*Work task*.
Which lines run from the line with "over B sites" through the line with "averaged over Cd" in the entries below? Print them exactly, both ends included, and nothing more.

*Records supplied*.
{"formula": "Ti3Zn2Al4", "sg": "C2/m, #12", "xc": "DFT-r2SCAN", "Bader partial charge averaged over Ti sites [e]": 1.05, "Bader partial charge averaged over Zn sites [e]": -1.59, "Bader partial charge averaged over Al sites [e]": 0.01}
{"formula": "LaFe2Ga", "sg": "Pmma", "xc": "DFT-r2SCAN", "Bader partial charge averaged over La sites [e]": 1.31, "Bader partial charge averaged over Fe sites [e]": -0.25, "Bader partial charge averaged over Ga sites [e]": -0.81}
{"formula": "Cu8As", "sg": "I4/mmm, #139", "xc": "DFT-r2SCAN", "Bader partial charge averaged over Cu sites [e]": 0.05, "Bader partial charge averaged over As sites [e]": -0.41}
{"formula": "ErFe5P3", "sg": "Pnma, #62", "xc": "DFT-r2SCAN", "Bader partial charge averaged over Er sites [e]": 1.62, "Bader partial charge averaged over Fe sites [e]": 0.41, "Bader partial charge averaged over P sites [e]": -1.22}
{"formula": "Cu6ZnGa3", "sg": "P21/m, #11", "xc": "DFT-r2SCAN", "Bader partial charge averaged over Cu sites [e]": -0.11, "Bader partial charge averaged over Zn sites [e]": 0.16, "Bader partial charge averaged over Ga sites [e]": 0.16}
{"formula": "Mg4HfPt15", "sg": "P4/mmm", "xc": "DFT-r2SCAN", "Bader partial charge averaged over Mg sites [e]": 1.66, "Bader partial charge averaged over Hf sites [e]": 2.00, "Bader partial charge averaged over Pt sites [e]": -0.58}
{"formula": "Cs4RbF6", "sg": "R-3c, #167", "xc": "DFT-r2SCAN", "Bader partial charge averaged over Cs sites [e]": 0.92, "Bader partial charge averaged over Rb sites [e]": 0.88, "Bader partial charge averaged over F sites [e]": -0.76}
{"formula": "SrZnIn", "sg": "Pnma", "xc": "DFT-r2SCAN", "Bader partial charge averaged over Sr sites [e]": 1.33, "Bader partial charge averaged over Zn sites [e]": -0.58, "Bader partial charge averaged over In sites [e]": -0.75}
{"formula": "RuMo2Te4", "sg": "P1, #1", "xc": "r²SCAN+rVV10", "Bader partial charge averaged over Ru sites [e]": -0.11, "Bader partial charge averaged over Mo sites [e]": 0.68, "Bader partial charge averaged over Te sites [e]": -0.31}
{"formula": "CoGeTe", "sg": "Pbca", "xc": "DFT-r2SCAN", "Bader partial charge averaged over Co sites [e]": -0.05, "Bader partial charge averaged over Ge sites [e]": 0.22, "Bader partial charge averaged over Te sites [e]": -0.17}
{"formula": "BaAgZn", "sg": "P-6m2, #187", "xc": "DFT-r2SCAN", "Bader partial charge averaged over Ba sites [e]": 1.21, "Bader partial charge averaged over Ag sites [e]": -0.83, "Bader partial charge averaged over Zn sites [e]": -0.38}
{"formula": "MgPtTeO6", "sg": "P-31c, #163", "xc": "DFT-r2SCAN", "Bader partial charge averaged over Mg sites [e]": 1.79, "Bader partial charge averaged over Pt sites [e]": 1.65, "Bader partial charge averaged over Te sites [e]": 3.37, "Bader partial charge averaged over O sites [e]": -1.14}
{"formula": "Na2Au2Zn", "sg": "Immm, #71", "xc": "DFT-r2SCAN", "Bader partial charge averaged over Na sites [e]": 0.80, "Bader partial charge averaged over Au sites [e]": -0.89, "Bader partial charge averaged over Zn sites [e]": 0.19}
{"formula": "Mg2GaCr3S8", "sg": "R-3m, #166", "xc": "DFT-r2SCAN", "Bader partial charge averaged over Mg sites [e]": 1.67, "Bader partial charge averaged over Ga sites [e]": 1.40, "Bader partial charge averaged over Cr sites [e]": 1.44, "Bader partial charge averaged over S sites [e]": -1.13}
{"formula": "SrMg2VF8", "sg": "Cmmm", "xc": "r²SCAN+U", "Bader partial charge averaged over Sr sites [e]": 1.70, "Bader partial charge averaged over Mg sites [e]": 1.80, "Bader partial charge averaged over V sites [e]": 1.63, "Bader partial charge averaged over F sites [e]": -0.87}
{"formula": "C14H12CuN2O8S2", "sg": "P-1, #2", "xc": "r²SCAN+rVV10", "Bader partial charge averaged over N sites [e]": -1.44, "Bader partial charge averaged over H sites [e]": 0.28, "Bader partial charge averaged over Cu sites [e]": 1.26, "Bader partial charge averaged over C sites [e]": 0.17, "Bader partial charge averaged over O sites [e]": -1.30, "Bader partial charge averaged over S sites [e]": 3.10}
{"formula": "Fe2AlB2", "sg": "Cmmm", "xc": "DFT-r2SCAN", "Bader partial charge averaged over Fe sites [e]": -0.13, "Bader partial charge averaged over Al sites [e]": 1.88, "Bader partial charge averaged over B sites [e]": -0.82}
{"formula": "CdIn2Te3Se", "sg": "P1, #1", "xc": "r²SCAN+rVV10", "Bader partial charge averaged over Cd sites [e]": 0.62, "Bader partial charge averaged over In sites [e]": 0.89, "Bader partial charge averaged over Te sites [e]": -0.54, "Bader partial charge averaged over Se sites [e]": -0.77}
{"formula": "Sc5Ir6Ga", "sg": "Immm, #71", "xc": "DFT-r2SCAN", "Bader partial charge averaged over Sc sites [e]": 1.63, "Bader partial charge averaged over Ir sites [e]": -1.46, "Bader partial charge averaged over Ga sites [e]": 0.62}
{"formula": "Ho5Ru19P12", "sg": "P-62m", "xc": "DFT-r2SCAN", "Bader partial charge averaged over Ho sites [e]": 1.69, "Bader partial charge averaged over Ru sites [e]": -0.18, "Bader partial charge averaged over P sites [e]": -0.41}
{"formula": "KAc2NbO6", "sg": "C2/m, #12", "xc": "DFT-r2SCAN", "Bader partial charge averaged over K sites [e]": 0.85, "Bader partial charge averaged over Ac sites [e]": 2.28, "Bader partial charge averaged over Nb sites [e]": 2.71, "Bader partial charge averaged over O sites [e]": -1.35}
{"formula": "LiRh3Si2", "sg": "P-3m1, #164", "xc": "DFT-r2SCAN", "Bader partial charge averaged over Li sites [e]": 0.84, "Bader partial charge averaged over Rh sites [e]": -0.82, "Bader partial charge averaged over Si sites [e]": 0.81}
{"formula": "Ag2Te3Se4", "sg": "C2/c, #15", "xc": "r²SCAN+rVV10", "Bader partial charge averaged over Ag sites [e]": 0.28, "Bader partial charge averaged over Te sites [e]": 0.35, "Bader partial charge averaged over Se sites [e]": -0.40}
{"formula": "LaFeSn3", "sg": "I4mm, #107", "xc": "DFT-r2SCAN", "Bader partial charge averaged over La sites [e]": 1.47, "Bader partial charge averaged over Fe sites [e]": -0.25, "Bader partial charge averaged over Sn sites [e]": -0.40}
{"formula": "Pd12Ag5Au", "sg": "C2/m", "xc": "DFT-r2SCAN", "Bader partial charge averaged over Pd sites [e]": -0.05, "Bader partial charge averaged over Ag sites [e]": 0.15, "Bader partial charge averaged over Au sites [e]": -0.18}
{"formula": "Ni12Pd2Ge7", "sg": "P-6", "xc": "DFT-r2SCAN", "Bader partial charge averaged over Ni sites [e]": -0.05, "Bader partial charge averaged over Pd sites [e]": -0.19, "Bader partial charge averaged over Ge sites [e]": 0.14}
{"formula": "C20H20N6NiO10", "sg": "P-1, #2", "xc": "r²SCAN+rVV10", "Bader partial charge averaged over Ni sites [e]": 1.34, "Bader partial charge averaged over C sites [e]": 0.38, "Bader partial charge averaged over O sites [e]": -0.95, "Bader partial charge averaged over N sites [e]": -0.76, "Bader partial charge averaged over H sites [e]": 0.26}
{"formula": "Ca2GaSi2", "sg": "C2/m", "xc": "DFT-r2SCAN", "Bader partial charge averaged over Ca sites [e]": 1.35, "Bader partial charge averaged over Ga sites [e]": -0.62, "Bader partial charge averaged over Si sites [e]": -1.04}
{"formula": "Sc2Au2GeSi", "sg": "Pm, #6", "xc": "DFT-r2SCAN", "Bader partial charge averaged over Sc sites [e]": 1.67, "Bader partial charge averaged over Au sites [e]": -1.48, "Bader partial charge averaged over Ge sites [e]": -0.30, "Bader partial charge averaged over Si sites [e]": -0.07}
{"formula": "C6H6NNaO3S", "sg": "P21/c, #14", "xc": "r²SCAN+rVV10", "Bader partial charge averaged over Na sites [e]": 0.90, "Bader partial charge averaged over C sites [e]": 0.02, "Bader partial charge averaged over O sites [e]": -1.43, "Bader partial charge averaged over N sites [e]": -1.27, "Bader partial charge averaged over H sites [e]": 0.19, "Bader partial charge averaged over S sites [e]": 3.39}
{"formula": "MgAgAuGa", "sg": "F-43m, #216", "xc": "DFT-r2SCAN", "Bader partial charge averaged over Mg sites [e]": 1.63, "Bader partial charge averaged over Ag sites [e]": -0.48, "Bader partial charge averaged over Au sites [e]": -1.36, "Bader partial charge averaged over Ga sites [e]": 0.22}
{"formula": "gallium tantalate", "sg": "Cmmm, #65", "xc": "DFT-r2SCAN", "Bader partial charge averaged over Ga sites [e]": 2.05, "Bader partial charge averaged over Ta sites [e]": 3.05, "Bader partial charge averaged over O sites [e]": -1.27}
==
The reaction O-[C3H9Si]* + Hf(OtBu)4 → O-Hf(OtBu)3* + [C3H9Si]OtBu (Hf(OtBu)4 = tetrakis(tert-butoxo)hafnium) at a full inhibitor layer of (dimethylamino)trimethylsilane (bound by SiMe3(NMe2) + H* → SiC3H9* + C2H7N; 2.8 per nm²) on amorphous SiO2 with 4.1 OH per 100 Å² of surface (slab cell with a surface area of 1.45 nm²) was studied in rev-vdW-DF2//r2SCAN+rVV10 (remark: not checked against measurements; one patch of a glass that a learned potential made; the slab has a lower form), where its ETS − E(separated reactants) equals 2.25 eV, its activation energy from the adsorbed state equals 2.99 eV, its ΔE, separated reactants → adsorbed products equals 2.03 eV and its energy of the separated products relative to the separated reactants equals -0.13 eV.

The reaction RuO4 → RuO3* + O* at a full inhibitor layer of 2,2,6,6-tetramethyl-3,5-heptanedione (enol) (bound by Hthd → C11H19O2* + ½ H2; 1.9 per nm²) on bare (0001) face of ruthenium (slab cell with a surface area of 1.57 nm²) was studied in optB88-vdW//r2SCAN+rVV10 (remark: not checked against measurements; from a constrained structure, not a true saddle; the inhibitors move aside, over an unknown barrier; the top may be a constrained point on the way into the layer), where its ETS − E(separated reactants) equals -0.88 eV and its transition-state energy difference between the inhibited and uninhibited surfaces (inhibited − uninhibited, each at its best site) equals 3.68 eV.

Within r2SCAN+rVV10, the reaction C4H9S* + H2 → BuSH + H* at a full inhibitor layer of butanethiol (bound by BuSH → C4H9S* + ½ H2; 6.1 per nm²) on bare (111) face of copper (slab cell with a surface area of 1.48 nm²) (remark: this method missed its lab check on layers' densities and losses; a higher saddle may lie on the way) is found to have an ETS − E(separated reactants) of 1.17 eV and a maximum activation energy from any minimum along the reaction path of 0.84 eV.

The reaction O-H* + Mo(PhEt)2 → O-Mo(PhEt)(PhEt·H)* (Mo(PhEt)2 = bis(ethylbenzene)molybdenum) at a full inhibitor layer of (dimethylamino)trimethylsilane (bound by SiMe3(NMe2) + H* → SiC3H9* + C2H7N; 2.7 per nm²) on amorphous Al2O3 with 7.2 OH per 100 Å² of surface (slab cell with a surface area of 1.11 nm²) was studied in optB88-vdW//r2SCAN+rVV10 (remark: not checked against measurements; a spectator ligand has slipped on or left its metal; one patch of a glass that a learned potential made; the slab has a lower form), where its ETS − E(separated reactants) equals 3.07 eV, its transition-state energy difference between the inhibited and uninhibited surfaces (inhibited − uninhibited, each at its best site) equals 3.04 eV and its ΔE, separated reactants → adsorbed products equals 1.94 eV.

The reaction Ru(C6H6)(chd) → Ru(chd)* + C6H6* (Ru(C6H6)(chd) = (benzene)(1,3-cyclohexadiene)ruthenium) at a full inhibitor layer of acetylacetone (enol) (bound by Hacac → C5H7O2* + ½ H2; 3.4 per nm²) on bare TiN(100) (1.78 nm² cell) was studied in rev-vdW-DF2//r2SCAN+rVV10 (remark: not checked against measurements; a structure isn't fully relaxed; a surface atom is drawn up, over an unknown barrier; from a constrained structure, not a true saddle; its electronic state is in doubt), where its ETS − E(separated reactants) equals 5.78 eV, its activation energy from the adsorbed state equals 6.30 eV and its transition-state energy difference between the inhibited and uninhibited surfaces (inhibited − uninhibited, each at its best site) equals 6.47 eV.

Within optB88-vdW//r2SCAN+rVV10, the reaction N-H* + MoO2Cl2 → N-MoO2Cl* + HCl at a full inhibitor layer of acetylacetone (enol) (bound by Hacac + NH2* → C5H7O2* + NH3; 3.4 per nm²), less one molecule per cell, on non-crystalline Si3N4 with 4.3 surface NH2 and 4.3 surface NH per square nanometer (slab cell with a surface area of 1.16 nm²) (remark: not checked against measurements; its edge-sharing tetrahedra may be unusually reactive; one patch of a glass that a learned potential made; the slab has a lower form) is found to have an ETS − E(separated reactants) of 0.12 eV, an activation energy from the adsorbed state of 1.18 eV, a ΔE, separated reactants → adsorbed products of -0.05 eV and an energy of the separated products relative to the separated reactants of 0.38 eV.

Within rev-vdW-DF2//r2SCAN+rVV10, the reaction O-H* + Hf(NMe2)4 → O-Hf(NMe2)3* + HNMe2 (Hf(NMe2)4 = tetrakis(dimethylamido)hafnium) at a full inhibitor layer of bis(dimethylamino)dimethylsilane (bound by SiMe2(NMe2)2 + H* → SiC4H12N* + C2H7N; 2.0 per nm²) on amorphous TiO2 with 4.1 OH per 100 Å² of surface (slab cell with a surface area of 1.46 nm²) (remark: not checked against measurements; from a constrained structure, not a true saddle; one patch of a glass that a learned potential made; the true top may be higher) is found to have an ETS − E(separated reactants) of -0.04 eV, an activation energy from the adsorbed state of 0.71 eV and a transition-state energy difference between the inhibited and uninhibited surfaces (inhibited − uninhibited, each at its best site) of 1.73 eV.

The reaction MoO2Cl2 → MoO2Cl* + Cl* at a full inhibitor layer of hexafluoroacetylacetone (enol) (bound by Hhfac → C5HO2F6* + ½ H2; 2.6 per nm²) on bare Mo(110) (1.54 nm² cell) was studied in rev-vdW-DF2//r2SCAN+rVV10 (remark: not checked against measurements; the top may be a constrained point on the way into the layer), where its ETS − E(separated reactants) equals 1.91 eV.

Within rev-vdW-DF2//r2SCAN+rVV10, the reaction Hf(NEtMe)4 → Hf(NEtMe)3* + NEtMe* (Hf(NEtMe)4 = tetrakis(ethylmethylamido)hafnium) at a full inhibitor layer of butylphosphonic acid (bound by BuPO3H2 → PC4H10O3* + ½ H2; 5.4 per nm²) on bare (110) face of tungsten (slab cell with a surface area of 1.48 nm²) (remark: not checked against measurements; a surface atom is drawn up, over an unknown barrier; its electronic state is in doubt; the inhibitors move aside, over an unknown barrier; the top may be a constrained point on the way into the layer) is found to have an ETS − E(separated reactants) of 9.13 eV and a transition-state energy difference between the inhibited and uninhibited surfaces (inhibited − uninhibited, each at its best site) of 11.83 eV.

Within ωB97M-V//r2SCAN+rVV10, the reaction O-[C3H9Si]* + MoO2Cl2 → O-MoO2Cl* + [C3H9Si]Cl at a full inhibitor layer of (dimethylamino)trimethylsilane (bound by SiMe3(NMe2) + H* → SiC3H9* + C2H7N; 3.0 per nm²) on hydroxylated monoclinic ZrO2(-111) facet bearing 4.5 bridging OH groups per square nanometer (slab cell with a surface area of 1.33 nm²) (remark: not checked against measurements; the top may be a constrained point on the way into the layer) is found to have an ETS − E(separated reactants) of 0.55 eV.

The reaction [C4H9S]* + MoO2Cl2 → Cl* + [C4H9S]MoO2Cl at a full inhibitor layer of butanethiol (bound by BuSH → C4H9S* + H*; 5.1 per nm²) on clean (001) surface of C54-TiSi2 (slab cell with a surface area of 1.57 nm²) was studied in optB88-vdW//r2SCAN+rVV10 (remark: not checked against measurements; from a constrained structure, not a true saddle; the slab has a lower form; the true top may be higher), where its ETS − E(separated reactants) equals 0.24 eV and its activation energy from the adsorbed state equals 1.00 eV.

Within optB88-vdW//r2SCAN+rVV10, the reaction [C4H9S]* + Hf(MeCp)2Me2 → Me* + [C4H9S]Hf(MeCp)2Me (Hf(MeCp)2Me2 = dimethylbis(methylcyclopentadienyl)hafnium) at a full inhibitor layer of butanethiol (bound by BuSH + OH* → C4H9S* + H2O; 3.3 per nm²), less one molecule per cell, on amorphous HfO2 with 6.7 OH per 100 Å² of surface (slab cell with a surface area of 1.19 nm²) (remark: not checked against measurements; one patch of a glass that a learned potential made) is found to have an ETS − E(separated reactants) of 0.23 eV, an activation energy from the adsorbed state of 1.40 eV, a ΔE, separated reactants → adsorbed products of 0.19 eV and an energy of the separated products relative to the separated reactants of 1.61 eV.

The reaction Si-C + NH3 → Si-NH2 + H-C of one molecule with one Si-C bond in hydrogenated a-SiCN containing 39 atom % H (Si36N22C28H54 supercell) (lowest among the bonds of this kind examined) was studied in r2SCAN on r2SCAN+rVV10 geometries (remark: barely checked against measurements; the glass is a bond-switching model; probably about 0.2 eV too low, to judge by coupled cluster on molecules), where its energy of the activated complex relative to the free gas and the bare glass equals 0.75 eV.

*Answer for this exercise*.
{"formula": "Fe2AlB2", "sg": "Cmmm", "xc": "DFT-r2SCAN", "Bader partial charge averaged over Fe sites [e]": -0.13, "Bader partial charge averaged over Al sites [e]": 1.88, "Bader partial charge averaged over B sites [e]": -0.82}
{"formula": "CdIn2Te3Se", "sg": "P1, #1", "xc": "r²SCAN+rVV10", "Bader partial charge averaged over Cd sites [e]": 0.62, "Bader partial charge averaged over In sites [e]": 0.89, "Bader partial charge averaged over Te sites [e]": -0.54, "Bader partial charge averaged over Se sites [e]": -0.77}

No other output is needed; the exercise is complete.